__What you need to do__
In the entries that follow, copy exactly each line from the first through the line with "[ML-r2SCAN and r2SCAN+rVV10]".

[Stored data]
++++++++++

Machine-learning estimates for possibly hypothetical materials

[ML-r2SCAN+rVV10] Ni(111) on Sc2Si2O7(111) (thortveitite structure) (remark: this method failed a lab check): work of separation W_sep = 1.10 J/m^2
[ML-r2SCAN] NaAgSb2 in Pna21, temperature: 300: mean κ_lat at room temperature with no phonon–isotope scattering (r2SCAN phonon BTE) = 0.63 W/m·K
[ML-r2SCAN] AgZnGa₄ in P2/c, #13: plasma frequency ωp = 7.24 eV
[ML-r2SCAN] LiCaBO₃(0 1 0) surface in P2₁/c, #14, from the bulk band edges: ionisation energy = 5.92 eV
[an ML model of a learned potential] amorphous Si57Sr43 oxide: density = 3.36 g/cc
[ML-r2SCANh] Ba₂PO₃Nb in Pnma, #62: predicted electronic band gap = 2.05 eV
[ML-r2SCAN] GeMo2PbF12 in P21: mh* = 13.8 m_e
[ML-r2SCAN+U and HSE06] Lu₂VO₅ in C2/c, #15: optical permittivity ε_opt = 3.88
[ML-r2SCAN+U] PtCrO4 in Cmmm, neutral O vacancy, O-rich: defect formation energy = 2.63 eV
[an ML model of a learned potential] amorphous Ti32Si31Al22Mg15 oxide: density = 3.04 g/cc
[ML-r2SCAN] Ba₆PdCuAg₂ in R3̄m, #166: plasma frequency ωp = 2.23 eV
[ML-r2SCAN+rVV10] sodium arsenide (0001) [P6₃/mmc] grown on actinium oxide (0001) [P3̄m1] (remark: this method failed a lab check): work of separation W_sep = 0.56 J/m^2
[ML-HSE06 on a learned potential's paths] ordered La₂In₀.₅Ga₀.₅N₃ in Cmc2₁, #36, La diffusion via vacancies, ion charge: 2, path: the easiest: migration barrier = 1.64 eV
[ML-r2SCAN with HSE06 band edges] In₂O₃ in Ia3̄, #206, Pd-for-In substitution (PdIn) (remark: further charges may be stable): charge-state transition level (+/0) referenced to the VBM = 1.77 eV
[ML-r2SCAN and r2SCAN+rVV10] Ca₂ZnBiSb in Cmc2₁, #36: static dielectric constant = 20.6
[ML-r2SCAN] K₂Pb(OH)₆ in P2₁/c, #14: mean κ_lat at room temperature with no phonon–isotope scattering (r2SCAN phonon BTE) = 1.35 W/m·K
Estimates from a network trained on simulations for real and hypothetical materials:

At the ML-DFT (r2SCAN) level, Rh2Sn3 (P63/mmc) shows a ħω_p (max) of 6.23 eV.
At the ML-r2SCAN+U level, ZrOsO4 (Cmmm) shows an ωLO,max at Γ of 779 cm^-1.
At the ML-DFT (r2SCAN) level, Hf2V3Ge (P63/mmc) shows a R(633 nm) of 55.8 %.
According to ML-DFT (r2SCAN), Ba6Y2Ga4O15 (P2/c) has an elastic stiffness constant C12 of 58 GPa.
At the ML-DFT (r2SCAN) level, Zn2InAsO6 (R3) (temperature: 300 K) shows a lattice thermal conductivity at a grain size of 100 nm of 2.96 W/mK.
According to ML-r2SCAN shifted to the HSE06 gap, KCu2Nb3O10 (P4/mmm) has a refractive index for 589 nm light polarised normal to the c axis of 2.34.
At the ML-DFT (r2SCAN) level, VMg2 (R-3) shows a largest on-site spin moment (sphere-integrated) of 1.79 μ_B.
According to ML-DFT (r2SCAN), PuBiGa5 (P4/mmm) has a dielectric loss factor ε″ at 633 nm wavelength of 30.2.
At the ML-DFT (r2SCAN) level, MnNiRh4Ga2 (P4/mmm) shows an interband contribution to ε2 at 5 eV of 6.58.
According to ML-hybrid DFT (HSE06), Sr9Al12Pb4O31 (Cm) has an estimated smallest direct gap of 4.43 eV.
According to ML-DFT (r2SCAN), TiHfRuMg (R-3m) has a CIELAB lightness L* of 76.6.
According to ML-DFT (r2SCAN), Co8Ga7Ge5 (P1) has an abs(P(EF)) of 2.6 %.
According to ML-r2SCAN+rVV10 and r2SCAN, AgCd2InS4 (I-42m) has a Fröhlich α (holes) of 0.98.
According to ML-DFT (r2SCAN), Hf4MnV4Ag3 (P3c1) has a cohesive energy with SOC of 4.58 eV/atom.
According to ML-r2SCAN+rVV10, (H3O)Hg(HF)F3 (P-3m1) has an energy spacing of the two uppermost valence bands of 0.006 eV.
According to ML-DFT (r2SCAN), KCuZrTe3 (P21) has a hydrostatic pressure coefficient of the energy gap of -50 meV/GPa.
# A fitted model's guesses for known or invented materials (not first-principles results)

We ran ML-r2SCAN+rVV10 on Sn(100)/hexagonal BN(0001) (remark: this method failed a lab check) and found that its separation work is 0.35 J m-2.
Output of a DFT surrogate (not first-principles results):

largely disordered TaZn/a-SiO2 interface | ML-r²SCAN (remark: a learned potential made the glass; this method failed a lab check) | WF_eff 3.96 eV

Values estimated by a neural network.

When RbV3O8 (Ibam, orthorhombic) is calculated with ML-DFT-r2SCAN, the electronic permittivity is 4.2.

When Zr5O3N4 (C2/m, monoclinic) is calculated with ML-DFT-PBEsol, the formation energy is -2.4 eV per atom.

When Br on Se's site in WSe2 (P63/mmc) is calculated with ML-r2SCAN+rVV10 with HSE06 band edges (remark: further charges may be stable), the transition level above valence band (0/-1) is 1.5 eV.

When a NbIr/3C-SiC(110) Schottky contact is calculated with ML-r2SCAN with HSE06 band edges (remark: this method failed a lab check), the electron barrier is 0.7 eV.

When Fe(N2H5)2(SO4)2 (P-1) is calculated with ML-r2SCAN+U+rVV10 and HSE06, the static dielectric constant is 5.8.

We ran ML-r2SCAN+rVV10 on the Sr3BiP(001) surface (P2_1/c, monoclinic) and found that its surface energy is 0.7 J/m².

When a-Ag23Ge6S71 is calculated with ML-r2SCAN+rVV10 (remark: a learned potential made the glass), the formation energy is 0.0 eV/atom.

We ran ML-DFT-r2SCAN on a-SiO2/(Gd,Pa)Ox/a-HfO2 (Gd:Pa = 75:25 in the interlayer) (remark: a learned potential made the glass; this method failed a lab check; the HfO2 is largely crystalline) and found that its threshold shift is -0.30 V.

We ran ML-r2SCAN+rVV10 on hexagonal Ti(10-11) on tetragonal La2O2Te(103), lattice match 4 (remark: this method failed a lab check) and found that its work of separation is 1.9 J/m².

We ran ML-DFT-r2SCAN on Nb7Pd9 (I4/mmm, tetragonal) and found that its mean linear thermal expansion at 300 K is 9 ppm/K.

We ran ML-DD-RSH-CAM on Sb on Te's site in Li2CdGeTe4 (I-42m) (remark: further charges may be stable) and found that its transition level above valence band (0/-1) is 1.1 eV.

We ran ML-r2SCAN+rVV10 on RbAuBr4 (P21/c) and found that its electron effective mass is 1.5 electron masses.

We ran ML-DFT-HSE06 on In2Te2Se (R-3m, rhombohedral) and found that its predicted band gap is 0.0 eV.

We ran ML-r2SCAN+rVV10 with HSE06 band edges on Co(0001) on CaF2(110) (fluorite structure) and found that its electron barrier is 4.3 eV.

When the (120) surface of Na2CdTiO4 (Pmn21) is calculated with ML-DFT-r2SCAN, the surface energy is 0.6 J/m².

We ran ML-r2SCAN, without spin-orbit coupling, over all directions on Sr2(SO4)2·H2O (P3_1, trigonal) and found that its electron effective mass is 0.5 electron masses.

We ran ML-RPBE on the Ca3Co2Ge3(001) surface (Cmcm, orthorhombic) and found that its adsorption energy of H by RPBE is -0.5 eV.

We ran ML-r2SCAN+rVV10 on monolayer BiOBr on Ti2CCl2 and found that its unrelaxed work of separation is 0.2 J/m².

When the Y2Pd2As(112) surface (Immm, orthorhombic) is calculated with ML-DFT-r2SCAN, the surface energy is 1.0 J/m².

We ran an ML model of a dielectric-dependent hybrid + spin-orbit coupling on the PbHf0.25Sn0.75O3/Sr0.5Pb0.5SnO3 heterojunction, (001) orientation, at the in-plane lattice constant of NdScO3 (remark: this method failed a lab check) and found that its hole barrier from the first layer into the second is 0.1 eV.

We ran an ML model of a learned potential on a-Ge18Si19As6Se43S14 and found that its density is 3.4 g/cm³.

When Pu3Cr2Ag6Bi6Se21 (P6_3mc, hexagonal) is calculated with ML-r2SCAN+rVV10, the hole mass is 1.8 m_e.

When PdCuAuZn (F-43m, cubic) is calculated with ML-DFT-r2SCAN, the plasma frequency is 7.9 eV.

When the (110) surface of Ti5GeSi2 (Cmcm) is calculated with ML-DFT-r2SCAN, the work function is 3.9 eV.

++++++++++

__Reply to the exercise__
Machine-learning estimates for possibly hypothetical materials

[ML-r2SCAN+rVV10] Ni(111) on Sc2Si2O7(111) (thortveitite structure) (remark: this method failed a lab check): work of separation W_sep = 1.10 J/m^2
[ML-r2SCAN] NaAgSb2 in Pna21, temperature: 300: mean κ_lat at room temperature with no phonon–isotope scattering (r2SCAN phonon BTE) = 0.63 W/m·K
[ML-r2SCAN] AgZnGa₄ in P2/c, #13: plasma frequency ωp = 7.24 eV
[ML-r2SCAN] LiCaBO₃(0 1 0) surface in P2₁/c, #14, from the bulk band edges: ionisation energy = 5.92 eV
[an ML model of a learned potential] amorphous Si57Sr43 oxide: density = 3.36 g/cc
[ML-r2SCANh] Ba₂PO₃Nb in Pnma, #62: predicted electronic band gap = 2.05 eV
[ML-r2SCAN] GeMo2PbF12 in P21: mh* = 13.8 m_e
[ML-r2SCAN+U and HSE06] Lu₂VO₅ in C2/c, #15: optical permittivity ε_opt = 3.88
[ML-r2SCAN+U] PtCrO4 in Cmmm, neutral O vacancy, O-rich: defect formation energy = 2.63 eV
[an ML model of a learned potential] amorphous Ti32Si31Al22Mg15 oxide: density = 3.04 g/cc
[ML-r2SCAN] Ba₆PdCuAg₂ in R3̄m, #166: plasma frequency ωp = 2.23 eV
[ML-r2SCAN+rVV10] sodium arsenide (0001) [P6₃/mmc] grown on actinium oxide (0001) [P3̄m1] (remark: this method failed a lab check): work of separation W_sep = 0.56 J/m^2
[ML-HSE06 on a learned potential's paths] ordered La₂In₀.₅Ga₀.₅N₃ in Cmc2₁, #36, La diffusion via vacancies, ion charge: 2, path: the easiest: migration barrier = 1.64 eV
[ML-r2SCAN with HSE06 band edges] In₂O₃ in Ia3̄, #206, Pd-for-In substitution (PdIn) (remark: further charges may be stable): charge-state transition level (+/0) referenced to the VBM = 1.77 eV
[ML-r2SCAN and r2SCAN+rVV10] Ca₂ZnBiSb in Cmc2₁, #36: static dielectric constant = 20.6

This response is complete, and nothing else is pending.